(What is required) Whenever a line of the listing contains the string "hybrid", return that line.

(The data)

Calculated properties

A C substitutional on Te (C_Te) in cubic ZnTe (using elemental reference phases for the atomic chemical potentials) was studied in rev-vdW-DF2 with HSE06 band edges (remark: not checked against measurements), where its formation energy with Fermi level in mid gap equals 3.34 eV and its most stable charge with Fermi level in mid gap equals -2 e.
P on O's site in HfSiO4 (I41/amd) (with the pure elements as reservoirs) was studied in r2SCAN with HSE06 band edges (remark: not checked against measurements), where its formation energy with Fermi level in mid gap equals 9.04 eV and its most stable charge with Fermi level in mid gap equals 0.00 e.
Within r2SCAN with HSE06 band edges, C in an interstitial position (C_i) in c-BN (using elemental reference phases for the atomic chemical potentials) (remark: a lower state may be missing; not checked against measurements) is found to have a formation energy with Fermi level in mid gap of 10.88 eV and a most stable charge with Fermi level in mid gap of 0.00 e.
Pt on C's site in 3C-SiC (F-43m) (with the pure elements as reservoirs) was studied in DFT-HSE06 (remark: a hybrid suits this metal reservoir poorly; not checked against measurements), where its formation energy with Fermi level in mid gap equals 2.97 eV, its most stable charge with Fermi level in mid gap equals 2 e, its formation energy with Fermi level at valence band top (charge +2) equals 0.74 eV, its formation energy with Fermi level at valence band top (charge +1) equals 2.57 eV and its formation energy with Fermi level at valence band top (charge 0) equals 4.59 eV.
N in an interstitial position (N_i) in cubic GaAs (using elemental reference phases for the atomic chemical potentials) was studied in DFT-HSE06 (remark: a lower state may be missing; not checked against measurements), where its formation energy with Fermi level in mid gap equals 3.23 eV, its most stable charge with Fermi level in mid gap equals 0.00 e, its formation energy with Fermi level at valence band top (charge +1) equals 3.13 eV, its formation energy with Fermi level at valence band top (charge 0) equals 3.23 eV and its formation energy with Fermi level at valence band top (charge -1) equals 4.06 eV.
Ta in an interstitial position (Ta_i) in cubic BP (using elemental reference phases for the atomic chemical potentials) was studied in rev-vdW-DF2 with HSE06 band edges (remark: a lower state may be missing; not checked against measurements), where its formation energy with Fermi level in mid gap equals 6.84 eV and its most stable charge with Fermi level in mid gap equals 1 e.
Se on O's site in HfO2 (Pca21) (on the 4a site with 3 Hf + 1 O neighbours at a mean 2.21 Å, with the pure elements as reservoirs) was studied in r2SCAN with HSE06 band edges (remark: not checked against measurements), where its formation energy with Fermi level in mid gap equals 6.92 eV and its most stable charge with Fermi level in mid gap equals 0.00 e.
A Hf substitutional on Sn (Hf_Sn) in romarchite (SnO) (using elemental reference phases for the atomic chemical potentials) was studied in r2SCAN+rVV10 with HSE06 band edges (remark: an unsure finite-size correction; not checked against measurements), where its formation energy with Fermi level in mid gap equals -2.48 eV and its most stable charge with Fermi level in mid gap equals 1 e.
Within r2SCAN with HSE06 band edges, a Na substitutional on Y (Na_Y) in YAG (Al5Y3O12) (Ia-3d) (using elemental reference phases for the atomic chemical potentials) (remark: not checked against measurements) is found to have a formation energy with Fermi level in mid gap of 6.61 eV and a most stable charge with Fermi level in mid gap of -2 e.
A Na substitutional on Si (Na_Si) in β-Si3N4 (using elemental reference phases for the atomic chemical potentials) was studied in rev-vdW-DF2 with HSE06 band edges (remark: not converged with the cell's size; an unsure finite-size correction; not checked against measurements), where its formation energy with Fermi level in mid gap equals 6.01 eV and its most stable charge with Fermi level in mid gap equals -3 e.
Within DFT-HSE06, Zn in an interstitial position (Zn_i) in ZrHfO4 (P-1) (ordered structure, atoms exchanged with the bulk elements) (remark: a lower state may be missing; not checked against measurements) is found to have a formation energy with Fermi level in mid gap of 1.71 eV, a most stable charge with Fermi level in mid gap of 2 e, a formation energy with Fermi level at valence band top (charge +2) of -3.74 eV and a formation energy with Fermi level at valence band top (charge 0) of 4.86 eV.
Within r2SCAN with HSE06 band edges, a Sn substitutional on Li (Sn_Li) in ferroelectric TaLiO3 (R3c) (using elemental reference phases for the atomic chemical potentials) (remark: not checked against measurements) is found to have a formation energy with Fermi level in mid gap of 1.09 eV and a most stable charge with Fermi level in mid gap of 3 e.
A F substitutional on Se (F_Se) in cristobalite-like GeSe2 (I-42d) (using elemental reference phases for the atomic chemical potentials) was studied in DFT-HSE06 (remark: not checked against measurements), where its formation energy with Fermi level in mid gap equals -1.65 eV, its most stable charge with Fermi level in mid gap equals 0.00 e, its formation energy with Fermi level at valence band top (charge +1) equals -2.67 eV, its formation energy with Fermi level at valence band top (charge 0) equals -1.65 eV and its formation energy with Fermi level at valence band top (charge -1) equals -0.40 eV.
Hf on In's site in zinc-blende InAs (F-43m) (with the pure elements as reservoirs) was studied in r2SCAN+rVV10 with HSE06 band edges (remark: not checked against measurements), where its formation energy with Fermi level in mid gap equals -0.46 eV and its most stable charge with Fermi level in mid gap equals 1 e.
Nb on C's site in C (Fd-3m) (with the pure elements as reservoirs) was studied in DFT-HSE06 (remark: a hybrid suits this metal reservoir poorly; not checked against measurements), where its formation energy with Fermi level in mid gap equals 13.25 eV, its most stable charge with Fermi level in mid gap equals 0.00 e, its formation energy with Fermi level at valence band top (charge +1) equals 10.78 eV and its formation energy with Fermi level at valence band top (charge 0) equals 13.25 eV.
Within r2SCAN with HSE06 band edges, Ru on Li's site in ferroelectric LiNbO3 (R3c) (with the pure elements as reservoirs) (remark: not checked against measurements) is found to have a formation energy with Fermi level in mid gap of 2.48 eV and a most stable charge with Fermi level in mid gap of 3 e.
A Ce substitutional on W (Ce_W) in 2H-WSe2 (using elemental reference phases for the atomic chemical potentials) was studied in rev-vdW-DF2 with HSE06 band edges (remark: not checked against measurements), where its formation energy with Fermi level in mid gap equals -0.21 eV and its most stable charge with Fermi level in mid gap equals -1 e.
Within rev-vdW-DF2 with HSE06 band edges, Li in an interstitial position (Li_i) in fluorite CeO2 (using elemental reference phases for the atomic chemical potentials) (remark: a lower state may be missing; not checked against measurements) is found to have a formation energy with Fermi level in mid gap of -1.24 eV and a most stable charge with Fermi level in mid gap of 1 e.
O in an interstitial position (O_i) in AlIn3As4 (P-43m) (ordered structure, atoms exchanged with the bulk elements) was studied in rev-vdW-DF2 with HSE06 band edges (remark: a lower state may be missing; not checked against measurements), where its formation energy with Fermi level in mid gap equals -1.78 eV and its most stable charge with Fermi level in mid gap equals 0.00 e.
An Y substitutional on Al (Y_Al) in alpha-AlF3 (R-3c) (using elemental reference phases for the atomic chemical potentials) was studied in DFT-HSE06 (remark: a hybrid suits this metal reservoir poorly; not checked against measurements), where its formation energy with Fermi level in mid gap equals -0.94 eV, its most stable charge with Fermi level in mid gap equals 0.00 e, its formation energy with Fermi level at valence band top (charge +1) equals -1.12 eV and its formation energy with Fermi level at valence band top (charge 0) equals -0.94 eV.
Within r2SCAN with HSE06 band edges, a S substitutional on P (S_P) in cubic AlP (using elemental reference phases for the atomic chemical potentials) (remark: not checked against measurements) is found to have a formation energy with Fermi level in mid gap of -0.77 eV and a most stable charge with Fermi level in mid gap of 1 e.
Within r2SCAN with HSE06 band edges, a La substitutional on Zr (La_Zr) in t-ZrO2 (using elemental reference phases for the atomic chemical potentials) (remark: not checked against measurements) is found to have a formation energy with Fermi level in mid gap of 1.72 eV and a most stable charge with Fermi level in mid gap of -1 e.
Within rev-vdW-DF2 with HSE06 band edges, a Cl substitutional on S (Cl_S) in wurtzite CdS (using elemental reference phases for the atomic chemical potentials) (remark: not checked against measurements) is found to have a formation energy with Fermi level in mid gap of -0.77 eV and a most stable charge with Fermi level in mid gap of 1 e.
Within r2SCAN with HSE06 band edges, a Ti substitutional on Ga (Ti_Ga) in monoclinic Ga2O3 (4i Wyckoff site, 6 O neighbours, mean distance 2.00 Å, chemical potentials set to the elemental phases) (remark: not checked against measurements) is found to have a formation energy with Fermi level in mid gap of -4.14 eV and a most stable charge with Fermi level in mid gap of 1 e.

(Solved exercise)
Pt on C's site in 3C-SiC (F-43m) (with the pure elements as reservoirs) was studied in DFT-HSE06 (remark: a hybrid suits this metal reservoir poorly; not checked against measurements), where its formation energy with Fermi level in mid gap equals 2.97 eV, its most stable charge with Fermi level in mid gap equals 2 e, its formation energy with Fermi level at valence band top (charge +2) equals 0.74 eV, its formation energy with Fermi level at valence band top (charge +1) equals 2.57 eV and its formation energy with Fermi level at valence band top (charge 0) equals 4.59 eV.
Nb on C's site in C (Fd-3m) (with the pure elements as reservoirs) was studied in DFT-HSE06 (remark: a hybrid suits this metal reservoir poorly; not checked against measurements), where its formation energy with Fermi level in mid gap equals 13.25 eV, its most stable charge with Fermi level in mid gap equals 0.00 e, its formation energy with Fermi level at valence band top (charge +1) equals 10.78 eV and its formation energy with Fermi level at valence band top (charge 0) equals 13.25 eV.
An Y substitutional on Al (Y_Al) in alpha-AlF3 (R-3c) (using elemental reference phases for the atomic chemical potentials) was studied in DFT-HSE06 (remark: a hybrid suits this metal reservoir poorly; not checked against measurements), where its formation energy with Fermi level in mid gap equals -0.94 eV, its most stable charge with Fermi level in mid gap equals 0.00 e, its formation energy with Fermi level at valence band top (charge +1) equals -1.12 eV and its formation energy with Fermi level at valence band top (charge 0) equals -0.94 eV.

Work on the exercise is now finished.